Required work →
Begin at the line bearing "NiPd₇; Fmmm, orthorhombic;". Transcribe it and all subsequent lines of the material below exactly, and nothing more.
*** Record extracts Section Begins ***
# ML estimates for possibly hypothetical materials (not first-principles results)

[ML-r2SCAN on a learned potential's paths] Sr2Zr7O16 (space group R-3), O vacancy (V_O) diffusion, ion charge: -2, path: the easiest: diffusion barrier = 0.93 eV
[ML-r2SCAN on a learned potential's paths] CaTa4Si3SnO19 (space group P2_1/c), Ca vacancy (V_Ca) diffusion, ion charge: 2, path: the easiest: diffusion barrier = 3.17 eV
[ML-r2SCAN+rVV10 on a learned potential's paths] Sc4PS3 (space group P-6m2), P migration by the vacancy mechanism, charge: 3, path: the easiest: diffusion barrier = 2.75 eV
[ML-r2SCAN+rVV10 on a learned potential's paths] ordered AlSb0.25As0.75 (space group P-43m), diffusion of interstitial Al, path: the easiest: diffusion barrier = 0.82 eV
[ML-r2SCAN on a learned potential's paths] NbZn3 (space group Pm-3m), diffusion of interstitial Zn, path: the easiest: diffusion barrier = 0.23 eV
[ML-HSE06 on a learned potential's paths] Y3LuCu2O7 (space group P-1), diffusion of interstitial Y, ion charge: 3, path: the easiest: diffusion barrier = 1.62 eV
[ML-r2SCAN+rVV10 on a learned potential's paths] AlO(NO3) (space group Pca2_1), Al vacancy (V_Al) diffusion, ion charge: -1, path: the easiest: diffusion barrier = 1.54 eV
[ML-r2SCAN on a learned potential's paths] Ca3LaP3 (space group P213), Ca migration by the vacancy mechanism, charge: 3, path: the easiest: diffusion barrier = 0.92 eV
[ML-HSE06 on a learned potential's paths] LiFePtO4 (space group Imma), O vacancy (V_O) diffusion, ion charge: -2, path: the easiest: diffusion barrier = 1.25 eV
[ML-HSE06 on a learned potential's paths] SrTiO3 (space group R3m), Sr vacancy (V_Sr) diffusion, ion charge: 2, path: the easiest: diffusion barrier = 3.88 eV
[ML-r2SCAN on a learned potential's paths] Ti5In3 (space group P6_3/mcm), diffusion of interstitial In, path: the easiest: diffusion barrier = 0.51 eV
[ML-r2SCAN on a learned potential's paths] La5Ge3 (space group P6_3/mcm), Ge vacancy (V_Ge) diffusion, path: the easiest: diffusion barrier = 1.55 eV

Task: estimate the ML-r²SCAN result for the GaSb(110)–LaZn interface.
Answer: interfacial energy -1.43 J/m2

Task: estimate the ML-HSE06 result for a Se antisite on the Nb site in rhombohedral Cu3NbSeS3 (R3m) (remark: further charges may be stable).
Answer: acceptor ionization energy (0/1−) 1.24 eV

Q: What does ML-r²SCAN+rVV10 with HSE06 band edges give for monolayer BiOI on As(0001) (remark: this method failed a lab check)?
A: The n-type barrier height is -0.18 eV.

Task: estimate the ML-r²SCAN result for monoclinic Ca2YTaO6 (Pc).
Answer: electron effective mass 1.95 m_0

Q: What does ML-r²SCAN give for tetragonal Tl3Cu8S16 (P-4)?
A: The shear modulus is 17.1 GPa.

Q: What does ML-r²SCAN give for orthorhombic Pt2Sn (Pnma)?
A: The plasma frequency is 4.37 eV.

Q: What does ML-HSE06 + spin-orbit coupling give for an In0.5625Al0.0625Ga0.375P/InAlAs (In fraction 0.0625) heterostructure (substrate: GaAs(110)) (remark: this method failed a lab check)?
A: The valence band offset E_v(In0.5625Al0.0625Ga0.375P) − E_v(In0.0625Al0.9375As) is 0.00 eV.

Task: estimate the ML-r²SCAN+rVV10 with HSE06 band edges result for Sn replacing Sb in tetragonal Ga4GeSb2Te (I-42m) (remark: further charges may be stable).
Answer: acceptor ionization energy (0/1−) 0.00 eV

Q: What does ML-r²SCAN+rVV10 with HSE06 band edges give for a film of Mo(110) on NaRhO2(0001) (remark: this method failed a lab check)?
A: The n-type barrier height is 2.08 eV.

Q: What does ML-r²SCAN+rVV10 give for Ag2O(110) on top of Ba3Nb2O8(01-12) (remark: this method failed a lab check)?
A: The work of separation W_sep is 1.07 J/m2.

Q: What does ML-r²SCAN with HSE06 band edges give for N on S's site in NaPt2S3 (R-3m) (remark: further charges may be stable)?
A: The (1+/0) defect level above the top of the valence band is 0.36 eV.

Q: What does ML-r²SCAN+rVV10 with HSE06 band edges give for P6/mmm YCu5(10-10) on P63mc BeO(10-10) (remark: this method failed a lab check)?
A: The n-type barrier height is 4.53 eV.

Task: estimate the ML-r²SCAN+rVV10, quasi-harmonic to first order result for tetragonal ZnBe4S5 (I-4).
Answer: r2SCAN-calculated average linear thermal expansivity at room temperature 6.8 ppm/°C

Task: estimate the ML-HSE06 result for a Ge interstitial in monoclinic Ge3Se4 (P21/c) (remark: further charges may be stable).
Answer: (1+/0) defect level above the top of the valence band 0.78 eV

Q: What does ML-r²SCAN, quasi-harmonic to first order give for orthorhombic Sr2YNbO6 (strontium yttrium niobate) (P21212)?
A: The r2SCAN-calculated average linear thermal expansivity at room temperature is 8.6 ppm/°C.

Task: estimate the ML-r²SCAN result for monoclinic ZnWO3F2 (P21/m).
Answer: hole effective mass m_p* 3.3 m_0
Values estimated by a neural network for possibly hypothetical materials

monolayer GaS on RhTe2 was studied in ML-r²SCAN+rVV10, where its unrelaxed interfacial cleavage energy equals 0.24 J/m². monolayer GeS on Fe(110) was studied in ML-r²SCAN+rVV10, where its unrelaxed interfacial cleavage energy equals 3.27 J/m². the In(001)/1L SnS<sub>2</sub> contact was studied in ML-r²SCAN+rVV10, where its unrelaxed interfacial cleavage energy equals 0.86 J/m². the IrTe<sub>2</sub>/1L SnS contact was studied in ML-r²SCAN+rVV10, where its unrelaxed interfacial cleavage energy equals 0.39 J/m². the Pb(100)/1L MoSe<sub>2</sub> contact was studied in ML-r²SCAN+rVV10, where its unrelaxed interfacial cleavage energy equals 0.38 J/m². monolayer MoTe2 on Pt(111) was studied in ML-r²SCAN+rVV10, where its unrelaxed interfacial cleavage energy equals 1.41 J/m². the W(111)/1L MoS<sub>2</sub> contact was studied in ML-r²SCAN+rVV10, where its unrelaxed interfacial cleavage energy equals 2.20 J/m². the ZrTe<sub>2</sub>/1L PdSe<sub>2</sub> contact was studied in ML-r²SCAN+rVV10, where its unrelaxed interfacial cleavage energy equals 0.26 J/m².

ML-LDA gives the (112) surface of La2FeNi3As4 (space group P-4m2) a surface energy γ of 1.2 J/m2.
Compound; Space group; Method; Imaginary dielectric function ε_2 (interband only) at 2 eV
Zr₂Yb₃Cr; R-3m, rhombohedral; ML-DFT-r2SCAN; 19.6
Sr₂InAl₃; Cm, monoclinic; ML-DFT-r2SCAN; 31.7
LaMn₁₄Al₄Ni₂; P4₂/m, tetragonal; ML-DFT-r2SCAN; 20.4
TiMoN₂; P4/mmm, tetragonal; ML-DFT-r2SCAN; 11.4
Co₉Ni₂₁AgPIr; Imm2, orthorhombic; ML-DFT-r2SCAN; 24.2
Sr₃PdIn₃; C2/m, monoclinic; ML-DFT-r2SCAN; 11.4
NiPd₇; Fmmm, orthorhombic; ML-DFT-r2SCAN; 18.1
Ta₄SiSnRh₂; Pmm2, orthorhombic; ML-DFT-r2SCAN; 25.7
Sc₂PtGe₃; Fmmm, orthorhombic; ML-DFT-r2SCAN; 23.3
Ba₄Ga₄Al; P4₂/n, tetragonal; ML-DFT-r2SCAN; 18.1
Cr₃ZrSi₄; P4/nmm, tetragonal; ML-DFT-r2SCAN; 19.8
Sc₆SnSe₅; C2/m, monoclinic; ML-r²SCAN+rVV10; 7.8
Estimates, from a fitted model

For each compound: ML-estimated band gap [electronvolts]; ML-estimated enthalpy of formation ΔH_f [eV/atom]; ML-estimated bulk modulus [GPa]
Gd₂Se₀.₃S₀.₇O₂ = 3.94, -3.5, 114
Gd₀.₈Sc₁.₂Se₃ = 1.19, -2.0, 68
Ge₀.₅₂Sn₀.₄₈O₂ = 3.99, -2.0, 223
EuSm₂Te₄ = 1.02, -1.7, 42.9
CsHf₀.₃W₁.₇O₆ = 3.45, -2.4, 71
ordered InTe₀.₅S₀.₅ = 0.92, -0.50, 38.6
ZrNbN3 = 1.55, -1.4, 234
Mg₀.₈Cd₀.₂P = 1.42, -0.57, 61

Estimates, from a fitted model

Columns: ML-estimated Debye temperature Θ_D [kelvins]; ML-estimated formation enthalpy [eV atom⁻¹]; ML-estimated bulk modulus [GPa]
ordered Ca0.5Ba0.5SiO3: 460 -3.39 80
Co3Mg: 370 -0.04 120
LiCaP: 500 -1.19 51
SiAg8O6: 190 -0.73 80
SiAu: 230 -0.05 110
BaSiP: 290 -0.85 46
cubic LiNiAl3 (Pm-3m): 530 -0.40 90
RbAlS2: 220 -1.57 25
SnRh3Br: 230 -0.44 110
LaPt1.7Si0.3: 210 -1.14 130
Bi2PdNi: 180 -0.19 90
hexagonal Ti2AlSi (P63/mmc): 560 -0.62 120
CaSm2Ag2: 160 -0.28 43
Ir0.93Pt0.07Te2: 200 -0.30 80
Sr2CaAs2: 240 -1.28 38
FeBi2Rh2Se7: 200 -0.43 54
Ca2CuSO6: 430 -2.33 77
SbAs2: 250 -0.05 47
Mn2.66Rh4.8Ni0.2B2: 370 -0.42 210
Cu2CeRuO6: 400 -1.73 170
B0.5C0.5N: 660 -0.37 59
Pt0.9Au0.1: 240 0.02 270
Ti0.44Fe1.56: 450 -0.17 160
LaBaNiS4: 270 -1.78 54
*** Record extracts Section Ends ***
Solved problem →
NiPd₇; Fmmm, orthorhombic; ML-DFT-r2SCAN; 18.1
Ta₄SiSnRh₂; Pmm2, orthorhombic; ML-DFT-r2SCAN; 25.7
Sc₂PtGe₃; Fmmm, orthorhombic; ML-DFT-r2SCAN; 23.3
Ba₄Ga₄Al; P4₂/n, tetragonal; ML-DFT-r2SCAN; 18.1
Cr₃ZrSi₄; P4/nmm, tetragonal; ML-DFT-r2SCAN; 19.8
Sc₆SnSe₅; C2/m, monoclinic; ML-r²SCAN+rVV10; 7.8
Estimates, from a fitted model

For each compound: ML-estimated band gap [electronvolts]; ML-estimated enthalpy of formation ΔH_f [eV/atom]; ML-estimated bulk modulus [GPa]
Gd₂Se₀.₃S₀.₇O₂ = 3.94, -3.5, 114
Gd₀.₈Sc₁.₂Se₃ = 1.19, -2.0, 68
Ge₀.₅₂Sn₀.₄₈O₂ = 3.99, -2.0, 223
EuSm₂Te₄ = 1.02, -1.7, 42.9
CsHf₀.₃W₁.₇O₆ = 3.45, -2.4, 71
ordered InTe₀.₅S₀.₅ = 0.92, -0.50, 38.6
ZrNbN3 = 1.55, -1.4, 234
Mg₀.₈Cd₀.₂P = 1.42, -0.57, 61

Estimates, from a fitted model

Columns: ML-estimated Debye temperature Θ_D [kelvins]; ML-estimated formation enthalpy [eV atom⁻¹]; ML-estimated bulk modulus [GPa]
ordered Ca0.5Ba0.5SiO3: 460 -3.39 80
Co3Mg: 370 -0.04 120
LiCaP: 500 -1.19 51
SiAg8O6: 190 -0.73 80
SiAu: 230 -0.05 110
BaSiP: 290 -0.85 46
cubic LiNiAl3 (Pm-3m): 530 -0.40 90
RbAlS2: 220 -1.57 25
SnRh3Br: 230 -0.44 110
LaPt1.7Si0.3: 210 -1.14 130
Bi2PdNi: 180 -0.19 90
hexagonal Ti2AlSi (P63/mmc): 560 -0.62 120
CaSm2Ag2: 160 -0.28 43
Ir0.93Pt0.07Te2: 200 -0.30 80
Sr2CaAs2: 240 -1.28 38
FeBi2Rh2Se7: 200 -0.43 54
Ca2CuSO6: 430 -2.33 77
SbAs2: 250 -0.05 47
Mn2.66Rh4.8Ni0.2B2: 370 -0.42 210
Cu2CeRuO6: 400 -1.73 170
B0.5C0.5N: 660 -0.37 59
Pt0.9Au0.1: 240 0.02 270
Ti0.44Fe1.56: 450 -0.17 160
LaBaNiS4: 270 -1.78 54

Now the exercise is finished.